Produce an exact copy of the lines from the line containing "BaZnGeS₄ is 3.55, 9" through the last line of the listing below, both ends included, and nothing else.
Task input: Begin
Estimates, from a fitted model

For each compound: ML-estimated band gap [eV]; ML-estimated static dielectric constant
PbW₂O₆ is 1.67, 36
V₀.₈Cu₃Bi₄P₁.₂O₁₄ is 2.14, 21
Zn₀.₅₄S₀.₇Ga₀.₄₆P₀.₃ is 2.66, 10
Lu(GaS₂)₃ is 2.95, 11
Cs0.8Na0.2YbS2 is 2.74, 12
Ge0.19TePb0.81 is 0.29, 340
Be₀.₉₈Mg₀.₀₂Se is 3.96, 7.4
Ta0.99Nb0.01O2F is 4.03, 63
Zn₃LiPb₂O₆ is 2.58, 24
Ni0.97Cu0.03F2 is 5.60, 4.6
CsTbHgTe₃ is 1.69, 14
Cl2PbSSb is 2.01, 37
BaNaB4.5Ga0.5O9 is 4.28, 6.9
Cd₀.₁Ca₀.₉O (Fm3̄m) is 5.71, 13
EuZnSiS₄ is 2.69, 9
SrZnC₂S₆ is 3.48, 9
BaAg2Sn0.9Si0.1S4 is 1.84, 12
Ba₂Cd₂Ag₄Si₃O₁₂ is 2.90, 12
Ir₂O₇ is 1.04, 14
Rb7Ag5S6 is 2.40, 7.6
BaZnGeS₄ is 3.55, 9
In₀.₄CuGa₀.₆Se₂ is 1.32, 11
Li₄YAgO₄ is 3.82, 14
LiLaS₂ is 3.08, 17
Task input: End
> _Answer below_
BaZnGeS₄ is 3.55, 9
In₀.₄CuGa₀.₆Se₂ is 1.32, 11
Li₄YAgO₄ is 3.82, 14
LiLaS₂ is 3.08, 17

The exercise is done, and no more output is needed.